PROBLEM DESCRIPTION: Determine how many lines in these records hold "Pnma". Only the number is wanted.

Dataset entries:
↓

F7 Mn1 Rb3 (110) (P4/mbm), from the bulk band edges
functional: ML-r2SCAN+U
E_vac − E_VBM: 6.24 eV

Au1 Cs1 O1 Se1 (113) (Cmme), from the bulk band edges
functional: ML-r²SCAN
E_vac − E_VBM: 4.64 eV

S3 Si1 Sn2 (100) (P-1), from the bulk band edges
functional: ML-HSE
E_vac − E_VBM: 5.00 eV

BaIn4Cu4Se2S8 (P21), (100) surface, from the bulk band edges
functional: ML-HSE
E_vac − E_VBM: 5.57 eV

K3LiPa2S6 (C2/m), (20-1) surface, from the bulk band edges
functional: ML-r2SCAN+rVV10
E_vac − E_VBM: 2.50 eV

Ba2BiCoO5 (P21/c), (211) surface, from the bulk band edges
functional: ML-HSE
E_vac − E_VBM: 5.20 eV

ZnFeF4 (Cmmm), (132) surface, from the bulk band edges
functional: ML-r2SCAN+U
E_vac − E_VBM: 5.90 eV

CsKSe2 (Pmmn), (001) surface, from the bulk band edges
functional: ML-HSE
E_vac − E_VBM: 3.35 eV

Cu2 Se4 Si1 Sn1 (10-10) (P3_121), from the bulk band edges
functional: ML-HSE
E_vac − E_VBM: 5.39 eV

Ir1 O16 Zr7 (010) (Pbca), from the bulk band edges
functional: ML-HSE
E_vac − E_VBM: 6.95 eV

Er1 H1 Se1 (11-20) (P-6m2), from the bulk band edges
functional: ML-r²SCAN
remark: 4f levels left out
E_vac − E_VBM: 4.62 eV

Ca1 Cd6 Rh2 S3 Si4 Te9 (10-1) (C2/c), from the bulk band edges
functional: ML-r²SCAN
E_vac − E_VBM: 5.26 eV

Al1 Na1 P2 Rb2 (011) (Ibam), from the bulk band edges
functional: ML-HSE
E_vac − E_VBM: 3.69 eV

Mo1 O3 (110) (Pnma), from the bulk band edges
functional: ML-r²SCAN
E_vac − E_VBM: 8.65 eV

Ca2 Hf7 O16 (0001) (P-31m), from the bulk band edges
functional: ML-r²SCAN
E_vac − E_VBM: 6.48 eV

O1 Sr1 (11-20) (P6_3mc), from the bulk band edges
functional: ML-HSE
E_vac − E_VBM: 4.15 eV

TaTiCu7O9 (Pm), (001) surface, from the bulk band edges
functional: ML-r²SCAN
E_vac − E_VBM: 5.18 eV

Ga1 Li1 S2 (001) (I-42d), from the bulk band edges
functional: ML-r²SCAN
E_vac − E_VBM: 6.71 eV

As1 La1 O4 (11-3) (P2_1/c), from the bulk band edges
functional: ML-r²SCAN
E_vac − E_VBM: 7.73 eV

Be2 C1 O4 (10-14) (R-3), from the bulk band edges
functional: ML-HSE
E_vac − E_VBM: 8.97 eV

CrHf7O16 (P1), (001) surface, from the bulk band edges
functional: ML-HSE
E_vac − E_VBM: 7.78 eV

CsScTe2 (P-3m1), (10-14) surface, from the bulk band edges
functional: ML-HSE
E_vac − E_VBM: 4.18 eV

Cu1 F1 Pb1 Te1 (102) (P4/nmm), from the bulk band edges
functional: ML-r²SCAN
E_vac − E_VBM: 4.15 eV

Ag1 In1 Mg2 S4 (101) (I-42m), from the bulk band edges
functional: ML-HSE
E_vac − E_VBM: 6.68 eV

Bi1 Cr2 O8 Y1 (100) (F222), from the bulk band edges
functional: ML-r2SCAN+U
E_vac − E_VBM: 5.63 eV

Br1 Cl1 Sn1 (001) (Pnma), from the bulk band edges
functional: ML-r2SCAN+rVV10
E_vac − E_VBM: 6.48 eV

Ruddlesden–Popper Ba3Sn2O7 (100), from the bulk band edges
functional: ML-r²SCAN
E_vac − E_VBM: 4.80 eV

C16H36Ag2N8O8 (010) (P-1), from the bulk band edges
functional: ML-r2SCAN+rVV10
E_vac − E_VBM: 5.19 eV

Ca1 F2 I4 Zn2 (101) (P2), from the bulk band edges
functional: ML-HSE
E_vac − E_VBM: 7.02 eV

Rb1 Se3 Tl1 Zr1 (100) (P2_1/m), from the bulk band edges
functional: ML-r2SCAN+rVV10
E_vac − E_VBM: 3.57 eV

Al1 N2 Na3 P6 Sr9 (001) (C2/m), from the bulk band edges
functional: ML-r²SCAN
E_vac − E_VBM: 2.34 eV

Nd2O2S (P-3m1), (01-12) surface, from the bulk band edges
functional: ML-r²SCAN
remark: 4f levels left out
E_vac − E_VBM: 5.50 eV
Predictions of a model fitted to DFT for materials that may not exist

LaTiZn4 (F-43m, No. 216) by ML-r2SCAN → bulk modulus B_0 82 GPa
Cr3Ag2 (P4/m) by ML-r2SCAN → bulk modulus B_0 98 GPa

↑

WRITTEN ANSWER: 2